■ Task: Every line from the one bearing "a larger cell" through the last line of the entries should be printed exactly, with no other output.

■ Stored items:
********
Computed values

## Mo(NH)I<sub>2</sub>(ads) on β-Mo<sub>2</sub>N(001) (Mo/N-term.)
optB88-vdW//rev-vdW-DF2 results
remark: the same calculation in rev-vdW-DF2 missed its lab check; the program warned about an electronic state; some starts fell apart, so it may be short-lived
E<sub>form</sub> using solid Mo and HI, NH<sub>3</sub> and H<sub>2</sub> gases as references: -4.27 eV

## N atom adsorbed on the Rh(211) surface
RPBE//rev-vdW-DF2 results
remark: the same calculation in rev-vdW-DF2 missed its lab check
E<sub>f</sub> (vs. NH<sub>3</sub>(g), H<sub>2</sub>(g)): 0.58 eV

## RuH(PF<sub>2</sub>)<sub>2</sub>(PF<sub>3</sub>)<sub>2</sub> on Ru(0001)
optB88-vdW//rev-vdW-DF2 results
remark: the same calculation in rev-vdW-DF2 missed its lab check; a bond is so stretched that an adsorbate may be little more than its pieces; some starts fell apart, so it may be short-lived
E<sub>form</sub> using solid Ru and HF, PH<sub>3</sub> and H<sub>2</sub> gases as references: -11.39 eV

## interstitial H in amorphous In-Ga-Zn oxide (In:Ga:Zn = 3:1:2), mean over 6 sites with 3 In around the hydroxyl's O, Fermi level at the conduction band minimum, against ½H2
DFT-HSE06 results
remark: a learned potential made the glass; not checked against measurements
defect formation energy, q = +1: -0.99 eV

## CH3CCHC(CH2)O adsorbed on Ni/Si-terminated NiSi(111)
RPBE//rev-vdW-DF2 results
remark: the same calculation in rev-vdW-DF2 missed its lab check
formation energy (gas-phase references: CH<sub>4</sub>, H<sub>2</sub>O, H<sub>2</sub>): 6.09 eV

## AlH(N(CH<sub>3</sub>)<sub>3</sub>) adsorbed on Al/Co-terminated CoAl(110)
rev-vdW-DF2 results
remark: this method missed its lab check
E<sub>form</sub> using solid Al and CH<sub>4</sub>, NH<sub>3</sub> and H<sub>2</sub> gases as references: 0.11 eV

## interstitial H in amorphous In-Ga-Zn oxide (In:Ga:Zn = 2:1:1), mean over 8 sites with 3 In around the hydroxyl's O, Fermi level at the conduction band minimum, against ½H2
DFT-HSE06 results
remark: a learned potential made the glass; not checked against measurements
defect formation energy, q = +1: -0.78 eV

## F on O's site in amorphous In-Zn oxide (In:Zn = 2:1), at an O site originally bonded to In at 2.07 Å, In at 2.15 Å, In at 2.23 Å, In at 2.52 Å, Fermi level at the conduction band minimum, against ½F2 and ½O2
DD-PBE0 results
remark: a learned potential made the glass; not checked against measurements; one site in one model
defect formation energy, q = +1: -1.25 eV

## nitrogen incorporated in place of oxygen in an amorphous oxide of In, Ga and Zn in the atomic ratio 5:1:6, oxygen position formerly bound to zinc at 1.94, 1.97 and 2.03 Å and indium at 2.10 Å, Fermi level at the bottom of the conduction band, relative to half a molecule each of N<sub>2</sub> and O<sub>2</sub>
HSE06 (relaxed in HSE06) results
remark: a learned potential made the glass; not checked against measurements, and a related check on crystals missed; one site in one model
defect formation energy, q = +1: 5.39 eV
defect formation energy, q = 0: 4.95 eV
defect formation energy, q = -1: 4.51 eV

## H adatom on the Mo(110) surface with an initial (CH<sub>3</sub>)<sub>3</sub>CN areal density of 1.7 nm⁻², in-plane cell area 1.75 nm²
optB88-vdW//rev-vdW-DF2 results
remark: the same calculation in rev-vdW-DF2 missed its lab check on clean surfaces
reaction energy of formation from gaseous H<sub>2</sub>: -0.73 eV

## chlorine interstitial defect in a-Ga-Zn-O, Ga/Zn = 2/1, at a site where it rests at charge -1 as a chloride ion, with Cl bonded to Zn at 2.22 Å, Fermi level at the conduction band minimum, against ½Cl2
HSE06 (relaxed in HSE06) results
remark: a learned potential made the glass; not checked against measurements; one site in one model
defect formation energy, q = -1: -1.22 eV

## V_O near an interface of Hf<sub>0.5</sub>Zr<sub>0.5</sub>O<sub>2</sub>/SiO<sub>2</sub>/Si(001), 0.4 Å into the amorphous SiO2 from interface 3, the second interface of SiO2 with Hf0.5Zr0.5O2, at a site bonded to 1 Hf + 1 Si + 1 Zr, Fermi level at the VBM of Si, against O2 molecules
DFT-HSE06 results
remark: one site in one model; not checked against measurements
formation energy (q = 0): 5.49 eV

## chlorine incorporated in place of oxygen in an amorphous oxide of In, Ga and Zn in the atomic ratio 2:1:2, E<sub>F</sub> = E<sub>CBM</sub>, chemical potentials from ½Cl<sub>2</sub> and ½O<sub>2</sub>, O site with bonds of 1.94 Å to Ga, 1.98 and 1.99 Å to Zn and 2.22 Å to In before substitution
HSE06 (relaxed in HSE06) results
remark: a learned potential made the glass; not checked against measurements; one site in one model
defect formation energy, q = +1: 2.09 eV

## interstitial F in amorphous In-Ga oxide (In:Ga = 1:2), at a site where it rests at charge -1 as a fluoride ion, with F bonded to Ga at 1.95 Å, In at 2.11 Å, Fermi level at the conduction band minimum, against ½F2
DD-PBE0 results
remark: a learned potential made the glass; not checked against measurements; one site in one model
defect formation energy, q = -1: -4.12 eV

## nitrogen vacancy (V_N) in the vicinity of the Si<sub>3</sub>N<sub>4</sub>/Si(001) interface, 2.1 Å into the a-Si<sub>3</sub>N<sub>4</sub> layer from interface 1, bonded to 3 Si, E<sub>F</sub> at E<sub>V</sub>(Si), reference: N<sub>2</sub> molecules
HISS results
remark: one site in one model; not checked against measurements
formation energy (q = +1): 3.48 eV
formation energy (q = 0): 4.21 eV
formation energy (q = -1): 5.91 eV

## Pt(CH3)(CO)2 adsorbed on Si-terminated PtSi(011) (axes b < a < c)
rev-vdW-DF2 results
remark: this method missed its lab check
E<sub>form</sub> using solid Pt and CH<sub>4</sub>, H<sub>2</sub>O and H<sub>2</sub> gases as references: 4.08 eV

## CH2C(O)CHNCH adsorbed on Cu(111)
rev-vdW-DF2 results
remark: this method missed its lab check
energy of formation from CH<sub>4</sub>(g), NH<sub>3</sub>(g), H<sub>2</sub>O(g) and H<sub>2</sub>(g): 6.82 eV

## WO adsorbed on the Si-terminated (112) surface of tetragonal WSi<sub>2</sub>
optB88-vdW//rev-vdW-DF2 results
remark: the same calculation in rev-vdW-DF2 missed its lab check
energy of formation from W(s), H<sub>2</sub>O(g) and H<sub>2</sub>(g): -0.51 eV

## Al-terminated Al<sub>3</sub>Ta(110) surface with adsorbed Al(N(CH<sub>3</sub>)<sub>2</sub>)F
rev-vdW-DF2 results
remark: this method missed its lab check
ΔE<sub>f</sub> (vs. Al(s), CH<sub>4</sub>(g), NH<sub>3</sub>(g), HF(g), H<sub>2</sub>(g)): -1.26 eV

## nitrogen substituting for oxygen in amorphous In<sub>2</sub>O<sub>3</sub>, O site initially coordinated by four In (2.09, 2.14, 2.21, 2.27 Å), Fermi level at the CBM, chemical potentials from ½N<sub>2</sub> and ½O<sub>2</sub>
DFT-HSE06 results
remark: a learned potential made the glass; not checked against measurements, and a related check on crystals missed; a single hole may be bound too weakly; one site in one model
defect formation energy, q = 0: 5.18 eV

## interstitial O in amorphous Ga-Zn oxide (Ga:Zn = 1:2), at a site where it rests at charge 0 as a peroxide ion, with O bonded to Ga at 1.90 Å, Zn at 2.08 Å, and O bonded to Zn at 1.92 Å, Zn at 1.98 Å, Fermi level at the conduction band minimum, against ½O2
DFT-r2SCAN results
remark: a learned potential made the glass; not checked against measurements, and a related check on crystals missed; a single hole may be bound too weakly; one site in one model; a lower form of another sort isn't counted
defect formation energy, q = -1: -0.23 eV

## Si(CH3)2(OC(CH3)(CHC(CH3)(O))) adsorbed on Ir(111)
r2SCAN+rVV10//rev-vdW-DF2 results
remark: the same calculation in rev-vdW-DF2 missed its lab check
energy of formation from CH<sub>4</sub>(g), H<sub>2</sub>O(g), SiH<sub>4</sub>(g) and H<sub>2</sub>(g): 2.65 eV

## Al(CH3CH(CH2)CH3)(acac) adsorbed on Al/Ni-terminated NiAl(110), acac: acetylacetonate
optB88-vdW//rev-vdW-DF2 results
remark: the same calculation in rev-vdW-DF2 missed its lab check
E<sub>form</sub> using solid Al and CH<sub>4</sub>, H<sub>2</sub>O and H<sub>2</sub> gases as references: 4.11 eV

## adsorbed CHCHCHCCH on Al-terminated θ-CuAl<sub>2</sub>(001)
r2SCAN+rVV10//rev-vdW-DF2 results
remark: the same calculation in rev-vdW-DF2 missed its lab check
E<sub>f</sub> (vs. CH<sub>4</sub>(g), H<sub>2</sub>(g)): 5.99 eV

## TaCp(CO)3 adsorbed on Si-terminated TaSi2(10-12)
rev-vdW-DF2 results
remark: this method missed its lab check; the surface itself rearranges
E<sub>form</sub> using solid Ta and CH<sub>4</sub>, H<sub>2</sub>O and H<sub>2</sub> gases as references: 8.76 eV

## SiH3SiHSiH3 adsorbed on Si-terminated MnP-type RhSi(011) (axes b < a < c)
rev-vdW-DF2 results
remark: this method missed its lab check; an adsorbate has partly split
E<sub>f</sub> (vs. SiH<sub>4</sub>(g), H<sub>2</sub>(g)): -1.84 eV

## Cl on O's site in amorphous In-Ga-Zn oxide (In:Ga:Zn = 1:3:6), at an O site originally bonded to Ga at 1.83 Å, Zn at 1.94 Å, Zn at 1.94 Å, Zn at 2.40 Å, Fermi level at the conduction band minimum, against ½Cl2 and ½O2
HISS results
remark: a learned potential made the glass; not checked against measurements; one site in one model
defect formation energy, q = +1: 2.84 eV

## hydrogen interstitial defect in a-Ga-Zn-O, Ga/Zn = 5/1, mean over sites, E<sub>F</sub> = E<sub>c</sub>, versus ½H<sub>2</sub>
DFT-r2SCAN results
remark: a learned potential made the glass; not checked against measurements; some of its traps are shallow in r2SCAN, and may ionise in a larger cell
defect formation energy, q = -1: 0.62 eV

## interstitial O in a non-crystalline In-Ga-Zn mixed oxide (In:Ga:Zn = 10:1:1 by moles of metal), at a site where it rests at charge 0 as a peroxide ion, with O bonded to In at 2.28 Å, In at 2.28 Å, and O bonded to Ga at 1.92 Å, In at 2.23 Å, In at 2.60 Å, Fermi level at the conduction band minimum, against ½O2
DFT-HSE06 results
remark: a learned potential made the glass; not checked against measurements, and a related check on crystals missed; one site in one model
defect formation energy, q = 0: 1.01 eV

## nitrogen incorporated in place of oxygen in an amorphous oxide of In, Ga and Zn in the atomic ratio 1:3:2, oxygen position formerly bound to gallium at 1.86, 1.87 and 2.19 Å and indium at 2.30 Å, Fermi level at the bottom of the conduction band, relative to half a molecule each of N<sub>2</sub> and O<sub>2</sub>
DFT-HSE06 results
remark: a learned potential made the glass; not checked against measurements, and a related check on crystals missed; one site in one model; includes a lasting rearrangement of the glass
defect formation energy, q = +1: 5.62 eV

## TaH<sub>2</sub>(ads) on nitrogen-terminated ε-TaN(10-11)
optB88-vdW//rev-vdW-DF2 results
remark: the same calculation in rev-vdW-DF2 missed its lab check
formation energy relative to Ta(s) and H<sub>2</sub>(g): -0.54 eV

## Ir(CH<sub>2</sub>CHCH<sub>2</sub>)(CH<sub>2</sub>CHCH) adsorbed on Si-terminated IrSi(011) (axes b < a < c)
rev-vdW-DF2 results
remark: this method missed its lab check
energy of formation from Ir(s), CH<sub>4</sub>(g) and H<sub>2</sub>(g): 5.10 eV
********
■ Answer for the task:
remark: a learned potential made the glass; not checked against measurements; some of its traps are shallow in r2SCAN, and may ionise in a larger cell
defect formation energy, q = -1: 0.62 eV

## interstitial O in a non-crystalline In-Ga-Zn mixed oxide (In:Ga:Zn = 10:1:1 by moles of metal), at a site where it rests at charge 0 as a peroxide ion, with O bonded to In at 2.28 Å, In at 2.28 Å, and O bonded to Ga at 1.92 Å, In at 2.23 Å, In at 2.60 Å, Fermi level at the conduction band minimum, against ½O2
DFT-HSE06 results
remark: a learned potential made the glass; not checked against measurements, and a related check on crystals missed; one site in one model
defect formation energy, q = 0: 1.01 eV

## nitrogen incorporated in place of oxygen in an amorphous oxide of In, Ga and Zn in the atomic ratio 1:3:2, oxygen position formerly bound to gallium at 1.86, 1.87 and 2.19 Å and indium at 2.30 Å, Fermi level at the bottom of the conduction band, relative to half a molecule each of N<sub>2</sub> and O<sub>2</sub>
DFT-HSE06 results
remark: a learned potential made the glass; not checked against measurements, and a related check on crystals missed; one site in one model; includes a lasting rearrangement of the glass
defect formation energy, q = +1: 5.62 eV

## TaH<sub>2</sub>(ads) on nitrogen-terminated ε-TaN(10-11)
optB88-vdW//rev-vdW-DF2 results
remark: the same calculation in rev-vdW-DF2 missed its lab check
formation energy relative to Ta(s) and H<sub>2</sub>(g): -0.54 eV

## Ir(CH<sub>2</sub>CHCH<sub>2</sub>)(CH<sub>2</sub>CHCH) adsorbed on Si-terminated IrSi(011) (axes b < a < c)
rev-vdW-DF2 results
remark: this method missed its lab check
energy of formation from Ir(s), CH<sub>4</sub>(g) and H<sub>2</sub>(g): 5.10 eV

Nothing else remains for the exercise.